(What you need to do): Word for word, print every entry below.

Data for this task: Begin

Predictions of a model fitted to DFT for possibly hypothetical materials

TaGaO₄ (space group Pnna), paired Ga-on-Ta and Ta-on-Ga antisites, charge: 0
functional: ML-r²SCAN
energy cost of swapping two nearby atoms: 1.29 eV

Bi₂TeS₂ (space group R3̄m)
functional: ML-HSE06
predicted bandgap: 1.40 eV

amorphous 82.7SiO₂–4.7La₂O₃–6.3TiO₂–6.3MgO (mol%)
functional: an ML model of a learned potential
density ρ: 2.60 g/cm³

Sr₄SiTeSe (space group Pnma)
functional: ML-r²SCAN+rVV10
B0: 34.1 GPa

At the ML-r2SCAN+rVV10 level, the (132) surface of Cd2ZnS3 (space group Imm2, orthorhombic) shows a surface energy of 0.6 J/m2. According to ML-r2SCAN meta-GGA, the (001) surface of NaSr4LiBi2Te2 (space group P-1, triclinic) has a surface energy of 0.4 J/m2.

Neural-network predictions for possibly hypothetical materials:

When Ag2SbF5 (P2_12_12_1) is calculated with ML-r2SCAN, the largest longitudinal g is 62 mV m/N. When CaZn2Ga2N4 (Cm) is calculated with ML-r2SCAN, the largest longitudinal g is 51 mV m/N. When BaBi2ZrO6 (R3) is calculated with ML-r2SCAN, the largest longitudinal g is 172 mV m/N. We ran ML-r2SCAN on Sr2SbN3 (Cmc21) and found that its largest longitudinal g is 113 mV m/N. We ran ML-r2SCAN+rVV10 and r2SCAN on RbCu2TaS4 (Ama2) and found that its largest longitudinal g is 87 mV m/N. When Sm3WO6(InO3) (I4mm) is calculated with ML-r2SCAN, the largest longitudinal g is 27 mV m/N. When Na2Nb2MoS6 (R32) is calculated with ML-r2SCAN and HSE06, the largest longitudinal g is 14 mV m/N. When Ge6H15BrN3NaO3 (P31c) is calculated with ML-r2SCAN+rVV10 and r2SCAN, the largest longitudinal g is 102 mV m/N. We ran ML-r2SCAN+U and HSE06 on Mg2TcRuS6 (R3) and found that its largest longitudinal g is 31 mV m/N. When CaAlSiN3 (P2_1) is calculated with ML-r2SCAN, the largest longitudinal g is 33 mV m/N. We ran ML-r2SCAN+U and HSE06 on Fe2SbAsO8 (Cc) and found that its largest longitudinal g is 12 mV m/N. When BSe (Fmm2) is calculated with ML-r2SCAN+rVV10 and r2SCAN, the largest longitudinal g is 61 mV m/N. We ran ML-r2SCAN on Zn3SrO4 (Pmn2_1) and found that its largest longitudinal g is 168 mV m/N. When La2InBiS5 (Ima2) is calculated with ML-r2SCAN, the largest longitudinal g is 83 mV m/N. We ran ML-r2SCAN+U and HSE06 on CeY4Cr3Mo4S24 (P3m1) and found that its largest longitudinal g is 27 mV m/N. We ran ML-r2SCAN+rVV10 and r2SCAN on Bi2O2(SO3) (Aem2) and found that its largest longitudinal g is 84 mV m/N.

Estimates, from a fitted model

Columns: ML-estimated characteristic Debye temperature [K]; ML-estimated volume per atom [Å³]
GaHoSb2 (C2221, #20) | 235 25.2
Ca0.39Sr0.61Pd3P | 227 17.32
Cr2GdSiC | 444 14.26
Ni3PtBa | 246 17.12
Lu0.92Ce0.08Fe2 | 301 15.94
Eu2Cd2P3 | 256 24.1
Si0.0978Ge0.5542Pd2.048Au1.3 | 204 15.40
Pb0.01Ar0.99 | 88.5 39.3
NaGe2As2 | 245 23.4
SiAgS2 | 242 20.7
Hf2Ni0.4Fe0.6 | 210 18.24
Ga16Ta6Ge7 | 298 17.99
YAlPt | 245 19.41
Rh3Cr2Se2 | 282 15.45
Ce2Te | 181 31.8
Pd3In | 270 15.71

Data for this task: End

(The answer):
Predictions of a model fitted to DFT for possibly hypothetical materials

TaGaO₄ (space group Pnna), paired Ga-on-Ta and Ta-on-Ga antisites, charge: 0
functional: ML-r²SCAN
energy cost of swapping two nearby atoms: 1.29 eV

Bi₂TeS₂ (space group R3̄m)
functional: ML-HSE06
predicted bandgap: 1.40 eV

amorphous 82.7SiO₂–4.7La₂O₃–6.3TiO₂–6.3MgO (mol%)
functional: an ML model of a learned potential
density ρ: 2.60 g/cm³

Sr₄SiTeSe (space group Pnma)
functional: ML-r²SCAN+rVV10
B0: 34.1 GPa

At the ML-r2SCAN+rVV10 level, the (132) surface of Cd2ZnS3 (space group Imm2, orthorhombic) shows a surface energy of 0.6 J/m2. According to ML-r2SCAN meta-GGA, the (001) surface of NaSr4LiBi2Te2 (space group P-1, triclinic) has a surface energy of 0.4 J/m2.

Neural-network predictions for possibly hypothetical materials:

When Ag2SbF5 (P2_12_12_1) is calculated with ML-r2SCAN, the largest longitudinal g is 62 mV m/N. When CaZn2Ga2N4 (Cm) is calculated with ML-r2SCAN, the largest longitudinal g is 51 mV m/N. When BaBi2ZrO6 (R3) is calculated with ML-r2SCAN, the largest longitudinal g is 172 mV m/N. We ran ML-r2SCAN on Sr2SbN3 (Cmc21) and found that its largest longitudinal g is 113 mV m/N. We ran ML-r2SCAN+rVV10 and r2SCAN on RbCu2TaS4 (Ama2) and found that its largest longitudinal g is 87 mV m/N. When Sm3WO6(InO3) (I4mm) is calculated with ML-r2SCAN, the largest longitudinal g is 27 mV m/N. When Na2Nb2MoS6 (R32) is calculated with ML-r2SCAN and HSE06, the largest longitudinal g is 14 mV m/N. When Ge6H15BrN3NaO3 (P31c) is calculated with ML-r2SCAN+rVV10 and r2SCAN, the largest longitudinal g is 102 mV m/N. We ran ML-r2SCAN+U and HSE06 on Mg2TcRuS6 (R3) and found that its largest longitudinal g is 31 mV m/N. When CaAlSiN3 (P2_1) is calculated with ML-r2SCAN, the largest longitudinal g is 33 mV m/N. We ran ML-r2SCAN+U and HSE06 on Fe2SbAsO8 (Cc) and found that its largest longitudinal g is 12 mV m/N. When BSe (Fmm2) is calculated with ML-r2SCAN+rVV10 and r2SCAN, the largest longitudinal g is 61 mV m/N. We ran ML-r2SCAN on Zn3SrO4 (Pmn2_1) and found that its largest longitudinal g is 168 mV m/N. When La2InBiS5 (Ima2) is calculated with ML-r2SCAN, the largest longitudinal g is 83 mV m/N. We ran ML-r2SCAN+U and HSE06 on CeY4Cr3Mo4S24 (P3m1) and found that its largest longitudinal g is 27 mV m/N. We ran ML-r2SCAN+rVV10 and r2SCAN on Bi2O2(SO3) (Aem2) and found that its largest longitudinal g is 84 mV m/N.

Estimates, from a fitted model

Columns: ML-estimated characteristic Debye temperature [K]; ML-estimated volume per atom [Å³]
GaHoSb2 (C2221, #20) | 235 25.2
Ca0.39Sr0.61Pd3P | 227 17.32
Cr2GdSiC | 444 14.26
Ni3PtBa | 246 17.12
Lu0.92Ce0.08Fe2 | 301 15.94
Eu2Cd2P3 | 256 24.1
Si0.0978Ge0.5542Pd2.048Au1.3 | 204 15.40
Pb0.01Ar0.99 | 88.5 39.3
NaGe2As2 | 245 23.4
SiAgS2 | 242 20.7
Hf2Ni0.4Fe0.6 | 210 18.24
Ga16Ta6Ge7 | 298 17.99
YAlPt | 245 19.41
Rh3Cr2Se2 | 282 15.45
Ce2Te | 181 31.8
Pd3In | 270 15.71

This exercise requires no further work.